- Task brief:
Copy out, precisely as given, the lines from the line with "## Fm-3m GeTe(110)" to the end of the entries that follow.

─── Entries supplied ───

Values estimated by a neural network for known or invented materials (not calculations).

## I4/mcm SrS2(112) on Immm CsS(101)
ML-r2SCAN+rVV10 with HSE06 band edges results
band offset VBM(SrS2) − VBM(CsS): 1.02 eV

## Fm-3m GeTe(110) on P-3m1 ZrSe2(0001), fit 2
ML-r2SCAN+rVV10 with HSE06 band edges results
band offset VBM(GeTe) − VBM(ZrSe2): 0.80 eV

## Fm-3m NaCl(100) on P-3m1 ZrSe2(0001)
ML-r2SCAN+rVV10 with HSE06 band edges results
band offset VBM(NaCl) − VBM(ZrSe2): -1.67 eV

## YPtSb(110) (F-43m) covered by Ca2ZnN2(110) (I4/mmm), coincidence cell 3
ML-r2SCAN+rVV10 with HSE06 band edges results
band offset VBM(Ca2ZnN2) − VBM(YPtSb): -1.61 eV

───

- Result of the exercise:
## Fm-3m GeTe(110) on P-3m1 ZrSe2(0001), fit 2
ML-r2SCAN+rVV10 with HSE06 band edges results
band offset VBM(GeTe) − VBM(ZrSe2): 0.80 eV

## Fm-3m NaCl(100) on P-3m1 ZrSe2(0001)
ML-r2SCAN+rVV10 with HSE06 band edges results
band offset VBM(NaCl) − VBM(ZrSe2): -1.67 eV

## YPtSb(110) (F-43m) covered by Ca2ZnN2(110) (I4/mmm), coincidence cell 3
ML-r2SCAN+rVV10 with HSE06 band edges results
band offset VBM(Ca2ZnN2) − VBM(YPtSb): -1.61 eV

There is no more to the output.